▶ [WHAT YOU WILL DO]
Repeat every entry below exactly.

Collection entries
First-principles data

Task: estimate the PBEsol ΔSCF on r2SCAN+rVV10 geometries result for a C atom (in C4H8O; bonded to 3 H and C) of reacted butanal (turned into C5H11O (with CH3 from the slab, on Si)) on α-cristobalite SiO2(101) with 2.4 OSiMe3 and 2.4 OH per nm² (coverage 0.61 per nm²) (remark: not checked against measurements; one of several forms of this termination; other products may be lower).
Answer: core-level C 1s binding-energy shift (relative to C bonded to 3 H and C in gaseous butanal) -0.97 eV

Q: What does RPBE ΔSCF on r2SCAN+rVV10 geometries give for a C atom (in C4F4; bonded to 2 F and C, and to Mo of the surface) of reacted hexafluorobutadiene (split into C4F4 (on Mo) and 2 × F (on Mo)) on clean (110) surface of molybdenum (at a coverage of 0.89/nm²) (remark: not checked against measurements; other products may be lower)?
A: The chemical shift of the carbon 1s binding energy relative to C with 2 F and one C as neighbours in C$_4$F$_6$ vapour after adding the work function of the surface without adsorbate is -4.23 eV.

Q: What does HSE06 ΔSCF on r2SCAN+rVV10 geometries give for a C atom (in C4H10Ga; bonded to 3 H and C; C-C 1.54 Å) of reacted GaEt3 (split into C4H10Ga (on Al and O) and C2H5 (on Al)) on clean α-Al$_2$O$_3$(0001) surface (at a coverage of 0.73/nm²) (remark: not checked against measurements; other products may be lower)?
A: The C 1s core-level shift with respect to C bound to 3 H and one C in gas-phase triethylgallium is -0.32 eV.

Task: estimate the r2SCAN ΔSCF on r2SCAN+rVV10 geometries result for a C atom (in C8H13Pt; bonded to 3 H and Pt; one of 2 alike) of the adsorbed product of the step Pt(MeCp)Me3 → Pt(MeCp)Me2* + Me* on Ru(0001) with a quarter monolayer of atomic oxygen adsorbed at hcp hollows in a (2×2) arrangement (at a coverage of 0.99/nm²) (remark: not checked against measurements; the product may have lower forms).
Answer: C 1s XPS chemical shift vs. C bonded to 3 H and Pt in gas-phase (MeCp)PtMe3 (adsorbate-free surface work function added) -0.46 eV, initial-state part of the C 1s shift (relative to C bonded to 3 H and Pt in gaseous Pt(MeCp)Me3, after adding the adsorbate-free surface's work function) 1.65 eV and final-state (screening) part of the C 1s shift (relative to C bonded to 3 H and Pt in gaseous Pt(MeCp)Me3, after adding the adsorbate-free surface's work function) -2.11 eV

Task: estimate the RPBE ΔSCF on r2SCAN+rVV10 geometries result for a C atom (in C9H9O3Ru; bonded to O and Ru) of the adsorbed product of the step Ru(dmbd)(CO)3 → C9H9O3Ru* + H* (Ru(dmbd)(CO)3 dissociates at a C-H bond of one of the diene's methyls; dmbd = 2,3-dimethylbutadiene) on bare Pt(111) (coverage 0.94 per nm²) (remark: not checked against measurements; the program warned about the relaxation's electronic state; the product may have lower forms).
Answer: shift in carbon 1s binding energy, after adding the work function of the surface without adsorbates, from that of carbon bonded to oxygen and ruthenium in Ru(dmbd)(CO)$_3$ vapor -0.96 eV

Q: What does PBEsol ΔSCF on r2SCAN+rVV10 geometries give for a C atom (bonded to 3 H and C; one of 4 alike) of intact adsorbed Hf(NEtMe)4 on clean ($\bar{1}$11) face of ZrO$_2$ in the monoclinic phase (at a coverage of 0.75/nm²) (remark: not checked against measurements)?
A: The C 1s BE shift referenced to C attached to 3 H and one C in TEMAHf vapor is -0.30 eV.

Q: What does HSE06 ΔSCF on r2SCAN+rVV10 geometries give for a C atom (bonded to 3 H and N; one of 10 alike) of intact adsorbed Ta(NMe2)5 on amorphous InGaZnO$_4$ surface with OH at an areal density of 6.9 nm⁻² (at a coverage of 0.86/nm²) (remark: not checked against measurements; one small patch, and a learned potential made the glass; the surface is metastable, as it has a lower form; at best metastable, as a reacted form is lower)?
A: The core-level C 1s binding-energy shift (relative to C bonded to 3 H and N in gaseous Ta(NMe2)5) is -0.95 eV.

Task: estimate the r2SCAN ΔSCF on r2SCAN+rVV10 geometries result for a C atom (bonded to H and 2 C) of intact adsorbed acetylacetone (enol) on bare (001) surface of C54-TiSi$_2$ (at a coverage of 0.64/nm²) (remark: not checked against measurements; the thin slab distorts; the surface is metastable, as it has a lower form).
Answer: core-level C 1s binding-energy shift (relative to C bonded to H and 2 C in gaseous Hacac, after adding the adsorbate-free surface's work function) -2.15 eV, initial-state part of the C 1s shift (relative to C bonded to H and 2 C in gaseous Hacac, after adding the adsorbate-free surface's work function) 0.20 eV and final-state (screening) part of the C 1s shift (relative to C bonded to H and 2 C in gaseous Hacac, after adding the adsorbate-free surface's work function) -2.35 eV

▶ [RESPONSE TO THE TASK]
First-principles data

Task: estimate the PBEsol ΔSCF on r2SCAN+rVV10 geometries result for a C atom (in C4H8O; bonded to 3 H and C) of reacted butanal (turned into C5H11O (with CH3 from the slab, on Si)) on α-cristobalite SiO2(101) with 2.4 OSiMe3 and 2.4 OH per nm² (coverage 0.61 per nm²) (remark: not checked against measurements; one of several forms of this termination; other products may be lower).
Answer: core-level C 1s binding-energy shift (relative to C bonded to 3 H and C in gaseous butanal) -0.97 eV

Q: What does RPBE ΔSCF on r2SCAN+rVV10 geometries give for a C atom (in C4F4; bonded to 2 F and C, and to Mo of the surface) of reacted hexafluorobutadiene (split into C4F4 (on Mo) and 2 × F (on Mo)) on clean (110) surface of molybdenum (at a coverage of 0.89/nm²) (remark: not checked against measurements; other products may be lower)?
A: The chemical shift of the carbon 1s binding energy relative to C with 2 F and one C as neighbours in C$_4$F$_6$ vapour after adding the work function of the surface without adsorbate is -4.23 eV.

Q: What does HSE06 ΔSCF on r2SCAN+rVV10 geometries give for a C atom (in C4H10Ga; bonded to 3 H and C; C-C 1.54 Å) of reacted GaEt3 (split into C4H10Ga (on Al and O) and C2H5 (on Al)) on clean α-Al$_2$O$_3$(0001) surface (at a coverage of 0.73/nm²) (remark: not checked against measurements; other products may be lower)?
A: The C 1s core-level shift with respect to C bound to 3 H and one C in gas-phase triethylgallium is -0.32 eV.

Task: estimate the r2SCAN ΔSCF on r2SCAN+rVV10 geometries result for a C atom (in C8H13Pt; bonded to 3 H and Pt; one of 2 alike) of the adsorbed product of the step Pt(MeCp)Me3 → Pt(MeCp)Me2* + Me* on Ru(0001) with a quarter monolayer of atomic oxygen adsorbed at hcp hollows in a (2×2) arrangement (at a coverage of 0.99/nm²) (remark: not checked against measurements; the product may have lower forms).
Answer: C 1s XPS chemical shift vs. C bonded to 3 H and Pt in gas-phase (MeCp)PtMe3 (adsorbate-free surface work function added) -0.46 eV, initial-state part of the C 1s shift (relative to C bonded to 3 H and Pt in gaseous Pt(MeCp)Me3, after adding the adsorbate-free surface's work function) 1.65 eV and final-state (screening) part of the C 1s shift (relative to C bonded to 3 H and Pt in gaseous Pt(MeCp)Me3, after adding the adsorbate-free surface's work function) -2.11 eV

Task: estimate the RPBE ΔSCF on r2SCAN+rVV10 geometries result for a C atom (in C9H9O3Ru; bonded to O and Ru) of the adsorbed product of the step Ru(dmbd)(CO)3 → C9H9O3Ru* + H* (Ru(dmbd)(CO)3 dissociates at a C-H bond of one of the diene's methyls; dmbd = 2,3-dimethylbutadiene) on bare Pt(111) (coverage 0.94 per nm²) (remark: not checked against measurements; the program warned about the relaxation's electronic state; the product may have lower forms).
Answer: shift in carbon 1s binding energy, after adding the work function of the surface without adsorbates, from that of carbon bonded to oxygen and ruthenium in Ru(dmbd)(CO)$_3$ vapor -0.96 eV

Q: What does PBEsol ΔSCF on r2SCAN+rVV10 geometries give for a C atom (bonded to 3 H and C; one of 4 alike) of intact adsorbed Hf(NEtMe)4 on clean ($\bar{1}$11) face of ZrO$_2$ in the monoclinic phase (at a coverage of 0.75/nm²) (remark: not checked against measurements)?
A: The C 1s BE shift referenced to C attached to 3 H and one C in TEMAHf vapor is -0.30 eV.

Q: What does HSE06 ΔSCF on r2SCAN+rVV10 geometries give for a C atom (bonded to 3 H and N; one of 10 alike) of intact adsorbed Ta(NMe2)5 on amorphous InGaZnO$_4$ surface with OH at an areal density of 6.9 nm⁻² (at a coverage of 0.86/nm²) (remark: not checked against measurements; one small patch, and a learned potential made the glass; the surface is metastable, as it has a lower form; at best metastable, as a reacted form is lower)?
A: The core-level C 1s binding-energy shift (relative to C bonded to 3 H and N in gaseous Ta(NMe2)5) is -0.95 eV.

Task: estimate the r2SCAN ΔSCF on r2SCAN+rVV10 geometries result for a C atom (bonded to H and 2 C) of intact adsorbed acetylacetone (enol) on bare (001) surface of C54-TiSi$_2$ (at a coverage of 0.64/nm²) (remark: not checked against measurements; the thin slab distorts; the surface is metastable, as it has a lower form).
Answer: core-level C 1s binding-energy shift (relative to C bonded to H and 2 C in gaseous Hacac, after adding the adsorbate-free surface's work function) -2.15 eV, initial-state part of the C 1s shift (relative to C bonded to H and 2 C in gaseous Hacac, after adding the adsorbate-free surface's work function) 0.20 eV and final-state (screening) part of the C 1s shift (relative to C bonded to H and 2 C in gaseous Hacac, after adding the adsorbate-free surface's work function) -2.35 eV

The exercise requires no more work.